■ **EXERCISE REQUIREMENTS**: The stretch wanted below opens at the line containing "Calculations on the elementary" and closes at the line containing "Calculations on the etch". Please return it exactly, with no other lines.

■ **DATA FOR THIS TASK**:
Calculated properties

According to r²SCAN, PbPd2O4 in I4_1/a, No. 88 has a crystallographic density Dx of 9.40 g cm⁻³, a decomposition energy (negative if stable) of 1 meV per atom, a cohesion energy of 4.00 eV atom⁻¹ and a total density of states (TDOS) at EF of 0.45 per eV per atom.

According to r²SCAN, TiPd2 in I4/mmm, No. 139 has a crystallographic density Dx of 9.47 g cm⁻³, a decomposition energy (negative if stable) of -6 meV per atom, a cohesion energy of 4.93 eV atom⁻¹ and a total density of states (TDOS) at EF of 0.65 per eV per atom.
* * *
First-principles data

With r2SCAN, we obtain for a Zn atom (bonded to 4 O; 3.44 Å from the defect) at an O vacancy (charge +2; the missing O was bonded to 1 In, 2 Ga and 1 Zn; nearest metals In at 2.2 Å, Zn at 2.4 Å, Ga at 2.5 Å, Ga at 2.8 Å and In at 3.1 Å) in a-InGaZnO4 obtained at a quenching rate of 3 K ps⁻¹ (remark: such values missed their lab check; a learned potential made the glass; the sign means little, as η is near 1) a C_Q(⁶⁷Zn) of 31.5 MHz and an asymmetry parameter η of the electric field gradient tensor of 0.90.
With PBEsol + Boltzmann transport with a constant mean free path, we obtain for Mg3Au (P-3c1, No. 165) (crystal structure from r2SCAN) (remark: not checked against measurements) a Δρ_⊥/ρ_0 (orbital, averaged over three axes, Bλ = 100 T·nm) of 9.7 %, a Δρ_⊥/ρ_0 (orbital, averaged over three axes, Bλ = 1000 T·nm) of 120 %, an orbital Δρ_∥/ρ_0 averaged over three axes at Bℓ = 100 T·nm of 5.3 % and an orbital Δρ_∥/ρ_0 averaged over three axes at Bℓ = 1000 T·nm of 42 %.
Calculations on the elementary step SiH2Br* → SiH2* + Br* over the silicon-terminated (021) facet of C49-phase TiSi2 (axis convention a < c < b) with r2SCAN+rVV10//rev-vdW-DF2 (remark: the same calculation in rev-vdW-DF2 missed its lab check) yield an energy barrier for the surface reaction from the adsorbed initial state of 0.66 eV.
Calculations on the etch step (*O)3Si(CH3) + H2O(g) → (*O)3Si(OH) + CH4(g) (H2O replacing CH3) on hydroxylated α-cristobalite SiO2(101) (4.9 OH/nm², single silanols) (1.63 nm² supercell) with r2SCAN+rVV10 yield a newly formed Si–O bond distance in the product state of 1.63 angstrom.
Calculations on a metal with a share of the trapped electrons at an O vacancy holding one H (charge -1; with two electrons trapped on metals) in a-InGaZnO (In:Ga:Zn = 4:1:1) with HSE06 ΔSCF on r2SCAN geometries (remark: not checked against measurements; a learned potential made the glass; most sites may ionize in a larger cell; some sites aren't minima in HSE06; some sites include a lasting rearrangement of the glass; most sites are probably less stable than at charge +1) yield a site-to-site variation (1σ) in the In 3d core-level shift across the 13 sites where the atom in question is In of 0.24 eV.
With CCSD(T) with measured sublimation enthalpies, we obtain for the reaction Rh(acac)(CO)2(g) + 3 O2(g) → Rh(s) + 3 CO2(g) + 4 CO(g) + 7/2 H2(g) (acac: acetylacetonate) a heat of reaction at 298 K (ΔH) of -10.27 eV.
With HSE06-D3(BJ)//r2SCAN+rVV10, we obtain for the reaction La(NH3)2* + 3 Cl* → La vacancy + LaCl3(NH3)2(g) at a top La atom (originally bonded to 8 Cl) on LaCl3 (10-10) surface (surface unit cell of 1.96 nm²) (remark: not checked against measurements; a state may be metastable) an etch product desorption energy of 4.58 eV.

■ **PROBLEM SOLUTION**:
Calculations on the elementary step SiH2Br* → SiH2* + Br* over the silicon-terminated (021) facet of C49-phase TiSi2 (axis convention a < c < b) with r2SCAN+rVV10//rev-vdW-DF2 (remark: the same calculation in rev-vdW-DF2 missed its lab check) yield an energy barrier for the surface reaction from the adsorbed initial state of 0.66 eV.
Calculations on the etch step (*O)3Si(CH3) + H2O(g) → (*O)3Si(OH) + CH4(g) (H2O replacing CH3) on hydroxylated α-cristobalite SiO2(101) (4.9 OH/nm², single silanols) (1.63 nm² supercell) with r2SCAN+rVV10 yield a newly formed Si–O bond distance in the product state of 1.63 angstrom.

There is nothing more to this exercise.